- _TASK TO CARRY OUT_
Within the records below, find each line that holds the string "possibly", then copy it.

Dataset entries:
---------------
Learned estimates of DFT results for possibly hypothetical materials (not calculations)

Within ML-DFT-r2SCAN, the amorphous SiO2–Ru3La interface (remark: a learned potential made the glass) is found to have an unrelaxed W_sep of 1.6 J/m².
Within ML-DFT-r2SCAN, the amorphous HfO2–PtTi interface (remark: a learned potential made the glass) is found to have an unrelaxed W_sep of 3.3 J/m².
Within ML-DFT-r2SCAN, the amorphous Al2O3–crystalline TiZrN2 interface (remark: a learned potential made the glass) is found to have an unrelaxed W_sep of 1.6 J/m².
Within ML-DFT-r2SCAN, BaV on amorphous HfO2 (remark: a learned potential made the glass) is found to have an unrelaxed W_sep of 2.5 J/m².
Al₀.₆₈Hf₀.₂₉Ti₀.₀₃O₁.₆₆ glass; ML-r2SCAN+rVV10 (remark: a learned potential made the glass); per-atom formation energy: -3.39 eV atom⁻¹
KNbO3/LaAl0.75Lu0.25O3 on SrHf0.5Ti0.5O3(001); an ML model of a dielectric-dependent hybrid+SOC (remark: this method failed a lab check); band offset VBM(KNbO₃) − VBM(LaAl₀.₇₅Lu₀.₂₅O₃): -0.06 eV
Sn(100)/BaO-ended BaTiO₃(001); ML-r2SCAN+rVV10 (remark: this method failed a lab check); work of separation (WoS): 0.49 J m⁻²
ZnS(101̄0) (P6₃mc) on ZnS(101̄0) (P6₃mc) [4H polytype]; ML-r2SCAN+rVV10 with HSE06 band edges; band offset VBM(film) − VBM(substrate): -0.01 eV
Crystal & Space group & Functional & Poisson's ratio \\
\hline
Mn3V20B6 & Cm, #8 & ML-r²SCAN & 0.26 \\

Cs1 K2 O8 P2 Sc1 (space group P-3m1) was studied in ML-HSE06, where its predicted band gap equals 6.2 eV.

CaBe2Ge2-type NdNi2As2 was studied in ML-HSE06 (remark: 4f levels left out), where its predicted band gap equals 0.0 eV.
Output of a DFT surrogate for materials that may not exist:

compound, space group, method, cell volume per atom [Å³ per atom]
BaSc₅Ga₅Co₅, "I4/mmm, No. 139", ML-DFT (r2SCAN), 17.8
---------------
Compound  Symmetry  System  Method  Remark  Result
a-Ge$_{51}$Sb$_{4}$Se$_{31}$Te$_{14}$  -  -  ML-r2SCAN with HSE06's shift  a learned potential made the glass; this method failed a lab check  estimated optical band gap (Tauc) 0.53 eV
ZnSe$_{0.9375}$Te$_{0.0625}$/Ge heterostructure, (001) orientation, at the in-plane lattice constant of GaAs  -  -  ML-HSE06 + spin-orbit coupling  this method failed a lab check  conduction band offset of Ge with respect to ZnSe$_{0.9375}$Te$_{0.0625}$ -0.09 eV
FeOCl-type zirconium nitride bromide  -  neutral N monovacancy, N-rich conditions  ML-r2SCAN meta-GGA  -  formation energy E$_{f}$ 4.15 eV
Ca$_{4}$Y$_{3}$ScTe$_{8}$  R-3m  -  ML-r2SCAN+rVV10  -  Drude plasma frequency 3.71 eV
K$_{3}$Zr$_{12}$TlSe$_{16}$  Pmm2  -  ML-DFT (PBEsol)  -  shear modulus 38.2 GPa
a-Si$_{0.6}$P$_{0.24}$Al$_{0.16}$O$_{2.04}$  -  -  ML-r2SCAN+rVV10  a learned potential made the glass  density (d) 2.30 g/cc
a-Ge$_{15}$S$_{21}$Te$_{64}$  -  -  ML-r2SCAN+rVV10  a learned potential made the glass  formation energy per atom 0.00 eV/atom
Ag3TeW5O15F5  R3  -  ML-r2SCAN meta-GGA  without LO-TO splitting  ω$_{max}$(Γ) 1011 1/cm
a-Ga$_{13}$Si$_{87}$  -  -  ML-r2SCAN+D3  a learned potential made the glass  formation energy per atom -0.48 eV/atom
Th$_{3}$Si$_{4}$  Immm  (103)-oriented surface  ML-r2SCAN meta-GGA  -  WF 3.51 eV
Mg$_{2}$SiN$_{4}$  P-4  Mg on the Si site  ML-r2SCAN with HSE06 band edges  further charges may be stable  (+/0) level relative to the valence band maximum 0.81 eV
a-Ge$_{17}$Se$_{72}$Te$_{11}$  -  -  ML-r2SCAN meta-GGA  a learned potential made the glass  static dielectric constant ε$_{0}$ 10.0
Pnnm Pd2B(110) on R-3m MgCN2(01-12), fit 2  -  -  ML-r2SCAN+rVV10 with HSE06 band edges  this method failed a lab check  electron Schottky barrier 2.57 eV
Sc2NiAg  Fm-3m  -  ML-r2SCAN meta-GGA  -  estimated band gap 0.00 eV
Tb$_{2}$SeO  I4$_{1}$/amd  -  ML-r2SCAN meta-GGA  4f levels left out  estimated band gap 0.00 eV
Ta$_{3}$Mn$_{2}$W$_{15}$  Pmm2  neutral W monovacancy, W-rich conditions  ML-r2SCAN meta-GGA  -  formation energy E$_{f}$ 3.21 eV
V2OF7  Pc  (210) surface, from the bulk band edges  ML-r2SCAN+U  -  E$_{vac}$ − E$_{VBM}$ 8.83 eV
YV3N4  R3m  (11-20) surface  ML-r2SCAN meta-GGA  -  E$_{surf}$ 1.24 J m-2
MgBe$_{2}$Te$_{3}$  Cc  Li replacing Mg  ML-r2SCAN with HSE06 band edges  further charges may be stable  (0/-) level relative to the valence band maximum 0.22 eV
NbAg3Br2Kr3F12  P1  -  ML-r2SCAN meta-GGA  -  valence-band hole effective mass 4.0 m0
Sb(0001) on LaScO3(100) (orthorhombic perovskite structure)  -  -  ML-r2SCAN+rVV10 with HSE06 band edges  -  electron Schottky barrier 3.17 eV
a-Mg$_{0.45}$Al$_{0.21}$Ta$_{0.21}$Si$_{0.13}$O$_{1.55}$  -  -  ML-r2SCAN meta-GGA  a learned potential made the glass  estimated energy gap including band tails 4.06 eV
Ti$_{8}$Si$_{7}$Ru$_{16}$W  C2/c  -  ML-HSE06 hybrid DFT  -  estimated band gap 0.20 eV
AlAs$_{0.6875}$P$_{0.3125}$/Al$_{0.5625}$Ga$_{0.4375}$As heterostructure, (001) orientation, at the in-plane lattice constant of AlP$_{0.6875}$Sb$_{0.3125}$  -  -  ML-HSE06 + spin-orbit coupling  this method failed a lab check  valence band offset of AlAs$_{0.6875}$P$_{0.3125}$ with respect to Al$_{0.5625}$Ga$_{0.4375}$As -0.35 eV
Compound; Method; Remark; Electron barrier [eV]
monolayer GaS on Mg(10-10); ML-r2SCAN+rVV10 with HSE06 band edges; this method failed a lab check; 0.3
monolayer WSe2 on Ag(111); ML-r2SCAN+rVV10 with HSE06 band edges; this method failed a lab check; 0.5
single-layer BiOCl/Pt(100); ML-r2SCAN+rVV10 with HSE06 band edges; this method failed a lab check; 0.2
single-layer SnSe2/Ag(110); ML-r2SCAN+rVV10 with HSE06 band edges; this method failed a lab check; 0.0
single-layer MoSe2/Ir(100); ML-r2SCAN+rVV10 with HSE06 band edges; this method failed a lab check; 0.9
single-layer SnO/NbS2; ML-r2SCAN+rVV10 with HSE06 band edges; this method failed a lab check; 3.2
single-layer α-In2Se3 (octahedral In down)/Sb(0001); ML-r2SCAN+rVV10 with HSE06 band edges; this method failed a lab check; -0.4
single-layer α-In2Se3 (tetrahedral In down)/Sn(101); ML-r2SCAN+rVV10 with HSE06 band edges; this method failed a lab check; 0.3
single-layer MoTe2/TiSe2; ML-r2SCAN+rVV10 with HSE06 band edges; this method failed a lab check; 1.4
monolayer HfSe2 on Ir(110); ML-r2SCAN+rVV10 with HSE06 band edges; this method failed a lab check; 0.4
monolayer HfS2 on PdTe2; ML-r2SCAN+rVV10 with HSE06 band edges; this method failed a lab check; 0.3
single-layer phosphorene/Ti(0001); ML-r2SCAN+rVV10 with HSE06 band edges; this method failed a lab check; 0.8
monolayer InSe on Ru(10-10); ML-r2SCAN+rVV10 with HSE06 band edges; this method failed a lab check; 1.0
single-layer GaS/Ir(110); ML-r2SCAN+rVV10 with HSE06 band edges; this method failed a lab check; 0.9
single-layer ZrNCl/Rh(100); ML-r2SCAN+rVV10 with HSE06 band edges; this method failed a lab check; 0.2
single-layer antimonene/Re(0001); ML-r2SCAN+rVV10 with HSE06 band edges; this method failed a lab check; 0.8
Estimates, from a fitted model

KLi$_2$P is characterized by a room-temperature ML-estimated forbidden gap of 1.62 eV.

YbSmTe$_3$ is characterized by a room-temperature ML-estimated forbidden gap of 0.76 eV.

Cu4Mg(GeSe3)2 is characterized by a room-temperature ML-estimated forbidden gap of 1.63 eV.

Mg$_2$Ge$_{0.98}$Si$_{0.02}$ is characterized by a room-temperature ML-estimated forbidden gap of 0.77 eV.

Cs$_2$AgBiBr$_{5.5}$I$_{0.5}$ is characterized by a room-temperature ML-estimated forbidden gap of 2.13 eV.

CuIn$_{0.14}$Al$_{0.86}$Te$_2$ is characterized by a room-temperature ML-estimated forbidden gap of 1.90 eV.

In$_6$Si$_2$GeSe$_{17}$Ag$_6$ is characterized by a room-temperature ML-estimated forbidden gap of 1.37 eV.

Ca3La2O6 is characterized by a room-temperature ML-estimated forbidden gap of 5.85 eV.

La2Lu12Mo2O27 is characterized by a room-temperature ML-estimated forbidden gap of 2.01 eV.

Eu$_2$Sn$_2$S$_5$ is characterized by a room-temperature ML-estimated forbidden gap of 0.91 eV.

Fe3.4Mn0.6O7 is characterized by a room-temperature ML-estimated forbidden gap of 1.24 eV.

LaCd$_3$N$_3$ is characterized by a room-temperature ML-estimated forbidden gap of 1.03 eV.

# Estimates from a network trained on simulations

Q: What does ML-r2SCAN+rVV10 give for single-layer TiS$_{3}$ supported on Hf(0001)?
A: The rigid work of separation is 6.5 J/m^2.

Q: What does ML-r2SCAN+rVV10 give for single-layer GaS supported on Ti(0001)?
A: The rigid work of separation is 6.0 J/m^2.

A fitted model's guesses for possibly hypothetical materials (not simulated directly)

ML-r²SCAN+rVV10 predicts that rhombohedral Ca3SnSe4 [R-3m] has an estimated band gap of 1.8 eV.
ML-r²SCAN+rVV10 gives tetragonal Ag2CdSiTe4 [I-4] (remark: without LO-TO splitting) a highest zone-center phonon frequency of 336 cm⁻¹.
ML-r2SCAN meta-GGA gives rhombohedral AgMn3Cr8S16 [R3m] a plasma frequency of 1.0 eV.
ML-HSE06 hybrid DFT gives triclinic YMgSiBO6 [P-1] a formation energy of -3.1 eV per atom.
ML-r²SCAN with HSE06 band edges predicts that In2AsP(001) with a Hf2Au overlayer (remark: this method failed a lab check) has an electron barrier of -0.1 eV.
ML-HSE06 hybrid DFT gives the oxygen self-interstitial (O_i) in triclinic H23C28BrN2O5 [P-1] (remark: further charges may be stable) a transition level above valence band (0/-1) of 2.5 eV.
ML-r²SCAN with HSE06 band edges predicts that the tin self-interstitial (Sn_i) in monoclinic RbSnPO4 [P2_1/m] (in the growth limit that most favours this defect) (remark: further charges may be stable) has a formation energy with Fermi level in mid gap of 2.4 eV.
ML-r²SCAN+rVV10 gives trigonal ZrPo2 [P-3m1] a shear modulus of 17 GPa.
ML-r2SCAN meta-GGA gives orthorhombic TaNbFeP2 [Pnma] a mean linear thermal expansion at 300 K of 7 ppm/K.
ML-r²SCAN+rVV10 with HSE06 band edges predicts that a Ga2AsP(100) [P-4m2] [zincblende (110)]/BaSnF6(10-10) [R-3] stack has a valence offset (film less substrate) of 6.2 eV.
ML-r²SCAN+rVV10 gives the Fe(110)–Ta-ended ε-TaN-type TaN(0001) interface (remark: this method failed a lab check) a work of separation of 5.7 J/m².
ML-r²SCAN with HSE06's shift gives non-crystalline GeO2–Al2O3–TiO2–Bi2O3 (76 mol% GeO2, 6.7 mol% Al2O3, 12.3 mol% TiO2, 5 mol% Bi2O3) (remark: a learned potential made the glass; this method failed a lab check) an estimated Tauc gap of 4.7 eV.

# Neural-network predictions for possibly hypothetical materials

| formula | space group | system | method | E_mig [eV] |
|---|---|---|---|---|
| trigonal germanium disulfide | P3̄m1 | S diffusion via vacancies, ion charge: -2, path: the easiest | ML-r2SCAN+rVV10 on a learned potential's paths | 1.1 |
---------------
- _EXERCISE ANSWER_
Learned estimates of DFT results for possibly hypothetical materials (not calculations)
A fitted model's guesses for possibly hypothetical materials (not simulated directly)
# Neural-network predictions for possibly hypothetical materials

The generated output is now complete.